→ **WHAT IS BEING ASKED**
Scan the data below for lines holding the word "obtain", and copy each line found.

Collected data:
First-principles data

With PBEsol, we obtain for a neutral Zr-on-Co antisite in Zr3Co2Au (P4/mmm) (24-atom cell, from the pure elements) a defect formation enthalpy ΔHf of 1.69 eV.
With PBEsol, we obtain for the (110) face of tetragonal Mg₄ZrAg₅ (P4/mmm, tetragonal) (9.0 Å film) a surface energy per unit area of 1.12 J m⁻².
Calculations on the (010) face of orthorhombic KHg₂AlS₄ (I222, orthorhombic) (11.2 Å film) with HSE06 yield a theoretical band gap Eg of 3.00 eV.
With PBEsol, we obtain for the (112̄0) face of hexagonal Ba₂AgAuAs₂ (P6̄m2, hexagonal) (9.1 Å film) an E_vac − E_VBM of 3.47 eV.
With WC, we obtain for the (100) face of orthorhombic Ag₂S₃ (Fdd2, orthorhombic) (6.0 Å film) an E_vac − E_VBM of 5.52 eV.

==

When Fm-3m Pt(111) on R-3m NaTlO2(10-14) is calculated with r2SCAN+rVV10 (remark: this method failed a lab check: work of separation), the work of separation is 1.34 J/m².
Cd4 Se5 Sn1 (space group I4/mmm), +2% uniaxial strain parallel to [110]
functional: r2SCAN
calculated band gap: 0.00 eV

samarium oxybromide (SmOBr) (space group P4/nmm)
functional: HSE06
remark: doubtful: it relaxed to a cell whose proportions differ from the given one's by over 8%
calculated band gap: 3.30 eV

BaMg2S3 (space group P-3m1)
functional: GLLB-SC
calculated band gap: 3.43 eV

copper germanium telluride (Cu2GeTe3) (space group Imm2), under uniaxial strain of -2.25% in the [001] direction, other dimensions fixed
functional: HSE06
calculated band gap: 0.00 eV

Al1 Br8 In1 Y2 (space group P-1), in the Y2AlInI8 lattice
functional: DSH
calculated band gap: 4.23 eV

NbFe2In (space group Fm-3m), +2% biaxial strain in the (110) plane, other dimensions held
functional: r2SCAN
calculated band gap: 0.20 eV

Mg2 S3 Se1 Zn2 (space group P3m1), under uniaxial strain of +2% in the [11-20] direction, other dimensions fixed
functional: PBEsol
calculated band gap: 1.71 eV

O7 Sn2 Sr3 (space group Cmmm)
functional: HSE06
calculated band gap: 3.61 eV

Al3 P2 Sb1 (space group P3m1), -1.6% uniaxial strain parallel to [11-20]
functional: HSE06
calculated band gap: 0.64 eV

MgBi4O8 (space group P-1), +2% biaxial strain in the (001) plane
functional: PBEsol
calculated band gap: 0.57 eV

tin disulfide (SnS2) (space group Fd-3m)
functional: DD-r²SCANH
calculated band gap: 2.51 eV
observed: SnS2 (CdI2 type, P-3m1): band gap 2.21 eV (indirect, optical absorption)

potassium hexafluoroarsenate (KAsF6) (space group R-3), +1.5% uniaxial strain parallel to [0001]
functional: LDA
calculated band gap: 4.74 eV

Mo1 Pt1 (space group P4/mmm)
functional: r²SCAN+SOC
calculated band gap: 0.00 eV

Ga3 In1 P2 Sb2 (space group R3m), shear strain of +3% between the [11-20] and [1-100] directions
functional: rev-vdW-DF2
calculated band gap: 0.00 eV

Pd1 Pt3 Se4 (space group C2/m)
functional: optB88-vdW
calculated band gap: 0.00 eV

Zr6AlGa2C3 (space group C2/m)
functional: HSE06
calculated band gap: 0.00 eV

---

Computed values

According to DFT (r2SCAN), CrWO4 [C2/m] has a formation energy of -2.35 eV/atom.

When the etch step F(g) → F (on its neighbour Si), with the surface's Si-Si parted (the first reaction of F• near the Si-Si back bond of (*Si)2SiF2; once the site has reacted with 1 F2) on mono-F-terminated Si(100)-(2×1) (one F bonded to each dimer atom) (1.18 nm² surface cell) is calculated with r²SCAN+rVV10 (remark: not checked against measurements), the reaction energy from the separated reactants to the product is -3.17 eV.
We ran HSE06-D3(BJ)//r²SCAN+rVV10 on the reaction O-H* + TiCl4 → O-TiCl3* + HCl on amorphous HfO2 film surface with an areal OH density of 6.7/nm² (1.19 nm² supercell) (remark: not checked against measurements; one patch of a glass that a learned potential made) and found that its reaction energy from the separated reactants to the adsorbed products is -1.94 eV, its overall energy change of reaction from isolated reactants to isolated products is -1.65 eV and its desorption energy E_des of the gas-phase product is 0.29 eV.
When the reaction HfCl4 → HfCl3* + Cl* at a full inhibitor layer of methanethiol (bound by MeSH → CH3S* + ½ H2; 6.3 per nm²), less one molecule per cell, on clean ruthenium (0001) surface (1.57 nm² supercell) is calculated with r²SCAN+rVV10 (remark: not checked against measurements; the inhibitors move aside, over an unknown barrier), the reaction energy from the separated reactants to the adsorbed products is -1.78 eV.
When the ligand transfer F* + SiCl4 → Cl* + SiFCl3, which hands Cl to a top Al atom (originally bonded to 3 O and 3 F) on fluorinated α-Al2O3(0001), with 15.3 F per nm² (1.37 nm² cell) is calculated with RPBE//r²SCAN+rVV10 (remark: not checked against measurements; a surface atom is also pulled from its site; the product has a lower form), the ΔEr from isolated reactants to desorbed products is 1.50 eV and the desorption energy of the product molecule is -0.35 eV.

→ **OUTPUT FOR THIS TASK**
With PBEsol, we obtain for a neutral Zr-on-Co antisite in Zr3Co2Au (P4/mmm) (24-atom cell, from the pure elements) a defect formation enthalpy ΔHf of 1.69 eV.
With PBEsol, we obtain for the (110) face of tetragonal Mg₄ZrAg₅ (P4/mmm, tetragonal) (9.0 Å film) a surface energy per unit area of 1.12 J m⁻².
With PBEsol, we obtain for the (112̄0) face of hexagonal Ba₂AgAuAs₂ (P6̄m2, hexagonal) (9.1 Å film) an E_vac − E_VBM of 3.47 eV.
With WC, we obtain for the (100) face of orthorhombic Ag₂S₃ (Fdd2, orthorhombic) (6.0 Å film) an E_vac − E_VBM of 5.52 eV.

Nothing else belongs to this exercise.